- _Problem to solve_
After locating the line that contains "- cubic Ba2CoNpO6" in the data below, set down exactly that line and each one after it through the line that contains "monolayer WSi2N4 on", and nothing more.

- _Provided records_
*** Block opens ***

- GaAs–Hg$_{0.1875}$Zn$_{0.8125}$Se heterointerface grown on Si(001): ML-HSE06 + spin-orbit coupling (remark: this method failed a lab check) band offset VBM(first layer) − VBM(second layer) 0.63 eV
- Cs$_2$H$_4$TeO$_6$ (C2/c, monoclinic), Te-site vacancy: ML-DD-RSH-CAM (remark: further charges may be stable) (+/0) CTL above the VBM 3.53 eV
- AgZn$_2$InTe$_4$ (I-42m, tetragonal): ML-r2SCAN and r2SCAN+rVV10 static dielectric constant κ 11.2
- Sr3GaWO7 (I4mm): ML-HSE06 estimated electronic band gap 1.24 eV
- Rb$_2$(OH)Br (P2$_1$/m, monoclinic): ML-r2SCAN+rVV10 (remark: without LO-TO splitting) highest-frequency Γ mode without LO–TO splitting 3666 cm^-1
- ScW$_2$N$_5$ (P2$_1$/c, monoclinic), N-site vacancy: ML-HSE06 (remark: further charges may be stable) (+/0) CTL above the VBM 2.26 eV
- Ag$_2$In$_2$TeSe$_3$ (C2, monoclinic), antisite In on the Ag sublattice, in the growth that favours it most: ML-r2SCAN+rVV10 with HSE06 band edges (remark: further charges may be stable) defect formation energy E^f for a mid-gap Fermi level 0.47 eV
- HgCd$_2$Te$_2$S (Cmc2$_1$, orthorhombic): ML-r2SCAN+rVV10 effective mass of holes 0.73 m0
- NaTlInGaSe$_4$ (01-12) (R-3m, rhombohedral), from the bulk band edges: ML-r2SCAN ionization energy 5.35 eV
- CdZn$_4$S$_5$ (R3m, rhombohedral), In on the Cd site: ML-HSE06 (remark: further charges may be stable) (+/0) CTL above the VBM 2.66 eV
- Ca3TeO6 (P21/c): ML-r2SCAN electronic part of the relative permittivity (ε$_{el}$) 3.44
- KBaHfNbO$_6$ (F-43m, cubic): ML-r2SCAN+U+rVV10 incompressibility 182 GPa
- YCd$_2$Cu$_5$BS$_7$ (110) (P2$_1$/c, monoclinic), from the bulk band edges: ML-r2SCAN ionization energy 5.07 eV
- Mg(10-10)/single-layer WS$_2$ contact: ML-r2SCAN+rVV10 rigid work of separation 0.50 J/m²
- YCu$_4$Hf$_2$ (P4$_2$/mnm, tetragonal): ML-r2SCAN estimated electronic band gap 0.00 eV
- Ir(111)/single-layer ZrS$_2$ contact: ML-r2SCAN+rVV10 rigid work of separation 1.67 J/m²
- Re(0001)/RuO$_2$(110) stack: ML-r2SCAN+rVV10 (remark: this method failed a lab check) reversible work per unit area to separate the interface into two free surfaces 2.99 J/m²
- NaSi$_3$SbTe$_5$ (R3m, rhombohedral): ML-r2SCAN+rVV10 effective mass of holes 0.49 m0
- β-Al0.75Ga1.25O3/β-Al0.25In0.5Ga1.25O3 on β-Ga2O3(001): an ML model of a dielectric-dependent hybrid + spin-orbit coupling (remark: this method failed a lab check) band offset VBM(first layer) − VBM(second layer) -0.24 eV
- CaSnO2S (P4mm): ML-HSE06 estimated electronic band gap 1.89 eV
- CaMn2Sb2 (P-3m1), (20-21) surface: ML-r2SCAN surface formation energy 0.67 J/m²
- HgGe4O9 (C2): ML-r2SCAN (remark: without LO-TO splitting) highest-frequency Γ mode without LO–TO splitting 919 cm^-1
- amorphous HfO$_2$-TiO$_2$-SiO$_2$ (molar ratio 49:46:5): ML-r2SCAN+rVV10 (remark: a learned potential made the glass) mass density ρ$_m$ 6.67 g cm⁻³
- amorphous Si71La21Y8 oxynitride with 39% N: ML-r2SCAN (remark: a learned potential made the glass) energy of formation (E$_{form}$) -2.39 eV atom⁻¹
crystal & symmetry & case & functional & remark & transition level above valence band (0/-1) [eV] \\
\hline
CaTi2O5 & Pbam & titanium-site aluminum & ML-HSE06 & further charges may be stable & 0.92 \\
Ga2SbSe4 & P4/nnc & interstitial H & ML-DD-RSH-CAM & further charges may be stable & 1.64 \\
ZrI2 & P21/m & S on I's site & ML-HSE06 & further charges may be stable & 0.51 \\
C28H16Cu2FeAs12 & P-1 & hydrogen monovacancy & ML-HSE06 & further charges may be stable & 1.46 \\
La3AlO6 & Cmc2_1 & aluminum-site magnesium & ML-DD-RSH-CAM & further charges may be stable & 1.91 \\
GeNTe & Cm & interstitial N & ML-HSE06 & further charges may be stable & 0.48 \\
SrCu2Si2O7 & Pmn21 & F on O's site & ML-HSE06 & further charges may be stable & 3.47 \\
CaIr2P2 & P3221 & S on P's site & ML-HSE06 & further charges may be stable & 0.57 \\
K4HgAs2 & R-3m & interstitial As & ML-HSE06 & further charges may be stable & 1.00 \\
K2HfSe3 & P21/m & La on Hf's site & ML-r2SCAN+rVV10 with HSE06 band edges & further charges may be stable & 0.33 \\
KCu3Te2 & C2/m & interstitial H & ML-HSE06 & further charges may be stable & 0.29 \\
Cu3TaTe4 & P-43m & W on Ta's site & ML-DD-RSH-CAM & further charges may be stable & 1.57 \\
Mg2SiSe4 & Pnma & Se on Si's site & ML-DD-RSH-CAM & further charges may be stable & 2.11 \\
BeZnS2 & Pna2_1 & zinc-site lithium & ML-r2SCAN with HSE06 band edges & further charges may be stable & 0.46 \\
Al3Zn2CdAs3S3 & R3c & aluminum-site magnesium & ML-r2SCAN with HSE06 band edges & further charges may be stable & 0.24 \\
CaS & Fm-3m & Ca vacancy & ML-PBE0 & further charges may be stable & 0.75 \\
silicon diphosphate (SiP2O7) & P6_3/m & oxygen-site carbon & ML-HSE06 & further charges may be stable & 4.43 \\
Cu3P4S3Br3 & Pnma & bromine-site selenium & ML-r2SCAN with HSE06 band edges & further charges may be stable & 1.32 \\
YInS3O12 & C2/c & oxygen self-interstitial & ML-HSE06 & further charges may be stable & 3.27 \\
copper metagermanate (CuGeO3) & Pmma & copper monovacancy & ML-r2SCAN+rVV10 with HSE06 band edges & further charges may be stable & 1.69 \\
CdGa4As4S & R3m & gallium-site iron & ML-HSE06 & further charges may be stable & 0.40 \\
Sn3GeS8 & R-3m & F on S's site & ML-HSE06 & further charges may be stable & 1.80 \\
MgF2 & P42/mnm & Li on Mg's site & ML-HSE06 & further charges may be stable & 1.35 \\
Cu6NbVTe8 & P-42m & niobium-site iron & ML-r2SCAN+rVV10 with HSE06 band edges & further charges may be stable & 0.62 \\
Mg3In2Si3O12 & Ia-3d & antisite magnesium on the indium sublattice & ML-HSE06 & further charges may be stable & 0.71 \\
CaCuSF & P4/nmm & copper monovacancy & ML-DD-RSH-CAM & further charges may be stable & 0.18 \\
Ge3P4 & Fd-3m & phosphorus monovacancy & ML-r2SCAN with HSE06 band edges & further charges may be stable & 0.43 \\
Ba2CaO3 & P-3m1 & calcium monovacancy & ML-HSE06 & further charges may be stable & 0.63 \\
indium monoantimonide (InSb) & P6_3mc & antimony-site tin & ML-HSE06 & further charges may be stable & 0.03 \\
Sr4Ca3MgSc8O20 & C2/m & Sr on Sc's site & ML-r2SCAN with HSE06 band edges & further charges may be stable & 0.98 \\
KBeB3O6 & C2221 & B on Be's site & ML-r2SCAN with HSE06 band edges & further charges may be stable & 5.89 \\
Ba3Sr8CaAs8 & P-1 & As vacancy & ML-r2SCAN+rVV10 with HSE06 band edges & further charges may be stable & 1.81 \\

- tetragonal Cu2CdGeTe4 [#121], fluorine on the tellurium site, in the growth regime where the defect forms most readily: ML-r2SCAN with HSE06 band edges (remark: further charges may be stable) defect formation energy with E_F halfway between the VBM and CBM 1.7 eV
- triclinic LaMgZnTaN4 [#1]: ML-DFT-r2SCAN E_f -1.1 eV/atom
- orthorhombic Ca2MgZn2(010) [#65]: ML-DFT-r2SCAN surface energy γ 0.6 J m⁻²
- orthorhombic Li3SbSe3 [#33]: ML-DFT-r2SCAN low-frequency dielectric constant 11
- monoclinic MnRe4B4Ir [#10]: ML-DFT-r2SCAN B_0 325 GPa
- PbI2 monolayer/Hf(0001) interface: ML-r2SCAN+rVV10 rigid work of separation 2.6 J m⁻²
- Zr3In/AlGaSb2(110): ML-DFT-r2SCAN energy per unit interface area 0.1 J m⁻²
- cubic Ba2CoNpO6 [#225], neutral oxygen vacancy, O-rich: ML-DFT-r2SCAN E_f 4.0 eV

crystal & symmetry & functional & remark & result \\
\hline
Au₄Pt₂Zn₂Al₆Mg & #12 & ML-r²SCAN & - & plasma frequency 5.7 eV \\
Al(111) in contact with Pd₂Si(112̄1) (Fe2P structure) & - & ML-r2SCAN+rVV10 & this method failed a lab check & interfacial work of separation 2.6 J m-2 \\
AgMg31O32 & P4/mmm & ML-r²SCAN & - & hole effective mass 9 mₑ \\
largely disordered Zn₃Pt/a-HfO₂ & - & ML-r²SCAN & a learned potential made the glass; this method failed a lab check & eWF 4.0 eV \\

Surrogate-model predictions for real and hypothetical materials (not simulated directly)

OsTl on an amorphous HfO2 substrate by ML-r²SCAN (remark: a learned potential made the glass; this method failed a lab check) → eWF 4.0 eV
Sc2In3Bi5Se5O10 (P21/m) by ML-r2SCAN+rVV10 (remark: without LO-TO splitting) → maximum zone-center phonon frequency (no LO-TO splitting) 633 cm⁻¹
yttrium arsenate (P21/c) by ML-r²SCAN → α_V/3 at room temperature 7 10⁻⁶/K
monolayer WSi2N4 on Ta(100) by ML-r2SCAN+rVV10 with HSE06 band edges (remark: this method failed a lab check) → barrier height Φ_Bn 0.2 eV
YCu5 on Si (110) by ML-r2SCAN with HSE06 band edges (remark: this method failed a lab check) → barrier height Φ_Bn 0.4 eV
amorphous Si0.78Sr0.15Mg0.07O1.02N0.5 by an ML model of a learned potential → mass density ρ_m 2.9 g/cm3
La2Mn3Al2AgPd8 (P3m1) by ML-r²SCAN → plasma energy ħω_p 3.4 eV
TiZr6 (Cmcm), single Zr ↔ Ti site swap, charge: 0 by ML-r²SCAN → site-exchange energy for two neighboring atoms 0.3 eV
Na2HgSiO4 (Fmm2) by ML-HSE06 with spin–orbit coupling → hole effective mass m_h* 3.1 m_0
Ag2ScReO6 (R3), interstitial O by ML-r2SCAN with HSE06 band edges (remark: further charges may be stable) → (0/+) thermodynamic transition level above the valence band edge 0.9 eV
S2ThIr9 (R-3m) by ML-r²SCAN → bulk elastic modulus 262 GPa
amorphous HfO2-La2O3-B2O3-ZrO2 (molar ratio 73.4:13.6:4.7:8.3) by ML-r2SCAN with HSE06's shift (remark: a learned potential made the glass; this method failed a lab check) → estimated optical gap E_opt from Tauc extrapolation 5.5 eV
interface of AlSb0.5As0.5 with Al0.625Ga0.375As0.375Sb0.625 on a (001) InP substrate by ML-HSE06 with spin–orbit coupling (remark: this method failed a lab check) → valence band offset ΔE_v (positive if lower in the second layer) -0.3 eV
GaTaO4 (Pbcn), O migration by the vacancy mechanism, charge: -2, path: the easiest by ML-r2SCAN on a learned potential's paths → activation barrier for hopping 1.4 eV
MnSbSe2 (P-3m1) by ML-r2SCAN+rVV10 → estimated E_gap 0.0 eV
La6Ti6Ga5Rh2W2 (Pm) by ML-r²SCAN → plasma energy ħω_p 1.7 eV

*** Block closes ***

- _Task output_
- cubic Ba2CoNpO6 [#225], neutral oxygen vacancy, O-rich: ML-DFT-r2SCAN E_f 4.0 eV

crystal & symmetry & functional & remark & result \\
\hline
Au₄Pt₂Zn₂Al₆Mg & #12 & ML-r²SCAN & - & plasma frequency 5.7 eV \\
Al(111) in contact with Pd₂Si(112̄1) (Fe2P structure) & - & ML-r2SCAN+rVV10 & this method failed a lab check & interfacial work of separation 2.6 J m-2 \\
AgMg31O32 & P4/mmm & ML-r²SCAN & - & hole effective mass 9 mₑ \\
largely disordered Zn₃Pt/a-HfO₂ & - & ML-r²SCAN & a learned potential made the glass; this method failed a lab check & eWF 4.0 eV \\

Surrogate-model predictions for real and hypothetical materials (not simulated directly)

OsTl on an amorphous HfO2 substrate by ML-r²SCAN (remark: a learned potential made the glass; this method failed a lab check) → eWF 4.0 eV
Sc2In3Bi5Se5O10 (P21/m) by ML-r2SCAN+rVV10 (remark: without LO-TO splitting) → maximum zone-center phonon frequency (no LO-TO splitting) 633 cm⁻¹
yttrium arsenate (P21/c) by ML-r²SCAN → α_V/3 at room temperature 7 10⁻⁶/K
monolayer WSi2N4 on Ta(100) by ML-r2SCAN+rVV10 with HSE06 band edges (remark: this method failed a lab check) → barrier height Φ_Bn 0.2 eV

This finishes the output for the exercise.